- [TASK INSTRUCTIONS] Please return only the lines from the one holding "HfO₂/SiO₂ gate stack" through the one holding "Si; Fd-3m; As", exactly as they appear in the records below, both ends included.

- [DATASET RECORDS]
-- Opening Marker --
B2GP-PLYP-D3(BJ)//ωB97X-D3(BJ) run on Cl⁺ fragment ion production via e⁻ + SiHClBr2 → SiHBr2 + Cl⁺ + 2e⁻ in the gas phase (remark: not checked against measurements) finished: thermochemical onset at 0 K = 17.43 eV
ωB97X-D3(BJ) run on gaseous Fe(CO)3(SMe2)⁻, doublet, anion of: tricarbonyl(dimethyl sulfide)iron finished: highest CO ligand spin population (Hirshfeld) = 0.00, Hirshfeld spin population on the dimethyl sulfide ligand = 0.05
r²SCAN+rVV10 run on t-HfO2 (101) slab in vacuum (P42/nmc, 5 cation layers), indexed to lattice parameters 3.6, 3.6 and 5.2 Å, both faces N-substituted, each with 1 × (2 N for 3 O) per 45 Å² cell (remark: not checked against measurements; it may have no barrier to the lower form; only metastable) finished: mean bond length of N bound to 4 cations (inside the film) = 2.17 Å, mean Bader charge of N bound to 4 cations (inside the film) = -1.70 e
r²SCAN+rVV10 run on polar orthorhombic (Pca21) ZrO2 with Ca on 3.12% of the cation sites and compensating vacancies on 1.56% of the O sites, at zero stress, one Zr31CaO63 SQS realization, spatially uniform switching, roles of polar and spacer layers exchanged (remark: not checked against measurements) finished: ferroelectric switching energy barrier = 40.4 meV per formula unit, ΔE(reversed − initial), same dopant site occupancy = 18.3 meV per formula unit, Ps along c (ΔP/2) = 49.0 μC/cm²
-- Closing Marker --
-- Opening Marker --
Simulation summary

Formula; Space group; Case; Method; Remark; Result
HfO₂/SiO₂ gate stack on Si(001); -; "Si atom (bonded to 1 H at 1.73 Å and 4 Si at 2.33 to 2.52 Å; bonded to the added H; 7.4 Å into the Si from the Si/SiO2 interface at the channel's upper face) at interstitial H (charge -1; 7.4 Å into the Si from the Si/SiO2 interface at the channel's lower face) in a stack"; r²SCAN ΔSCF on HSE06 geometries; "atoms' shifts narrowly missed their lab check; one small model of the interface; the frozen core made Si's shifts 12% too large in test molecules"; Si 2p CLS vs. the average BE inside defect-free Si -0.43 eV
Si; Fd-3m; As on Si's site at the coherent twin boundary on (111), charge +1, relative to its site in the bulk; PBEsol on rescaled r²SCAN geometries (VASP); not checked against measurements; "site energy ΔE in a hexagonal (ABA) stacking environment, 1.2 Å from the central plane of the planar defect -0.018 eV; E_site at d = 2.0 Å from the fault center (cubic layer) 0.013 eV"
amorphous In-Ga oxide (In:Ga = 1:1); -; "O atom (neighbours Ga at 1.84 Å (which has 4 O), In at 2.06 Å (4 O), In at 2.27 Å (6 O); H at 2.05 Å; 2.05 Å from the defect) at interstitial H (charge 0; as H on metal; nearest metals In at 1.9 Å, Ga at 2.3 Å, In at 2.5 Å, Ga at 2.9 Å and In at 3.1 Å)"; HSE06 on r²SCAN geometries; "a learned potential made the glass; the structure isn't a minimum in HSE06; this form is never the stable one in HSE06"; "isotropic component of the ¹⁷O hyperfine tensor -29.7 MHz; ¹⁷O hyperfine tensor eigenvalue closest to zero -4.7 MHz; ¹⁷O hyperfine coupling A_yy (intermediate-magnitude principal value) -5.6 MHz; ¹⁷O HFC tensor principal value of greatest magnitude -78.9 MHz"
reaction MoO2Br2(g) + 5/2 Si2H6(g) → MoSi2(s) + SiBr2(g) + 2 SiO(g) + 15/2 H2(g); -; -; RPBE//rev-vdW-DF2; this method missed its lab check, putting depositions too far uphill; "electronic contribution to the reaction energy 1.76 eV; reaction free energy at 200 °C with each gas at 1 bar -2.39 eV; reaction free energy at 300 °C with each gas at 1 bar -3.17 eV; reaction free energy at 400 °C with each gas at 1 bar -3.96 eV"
-- Closing Marker --
- [RESULT OF THE TASK]
HfO₂/SiO₂ gate stack on Si(001); -; "Si atom (bonded to 1 H at 1.73 Å and 4 Si at 2.33 to 2.52 Å; bonded to the added H; 7.4 Å into the Si from the Si/SiO2 interface at the channel's upper face) at interstitial H (charge -1; 7.4 Å into the Si from the Si/SiO2 interface at the channel's lower face) in a stack"; r²SCAN ΔSCF on HSE06 geometries; "atoms' shifts narrowly missed their lab check; one small model of the interface; the frozen core made Si's shifts 12% too large in test molecules"; Si 2p CLS vs. the average BE inside defect-free Si -0.43 eV
Si; Fd-3m; As on Si's site at the coherent twin boundary on (111), charge +1, relative to its site in the bulk; PBEsol on rescaled r²SCAN geometries (VASP); not checked against measurements; "site energy ΔE in a hexagonal (ABA) stacking environment, 1.2 Å from the central plane of the planar defect -0.018 eV; E_site at d = 2.0 Å from the fault center (cubic layer) 0.013 eV"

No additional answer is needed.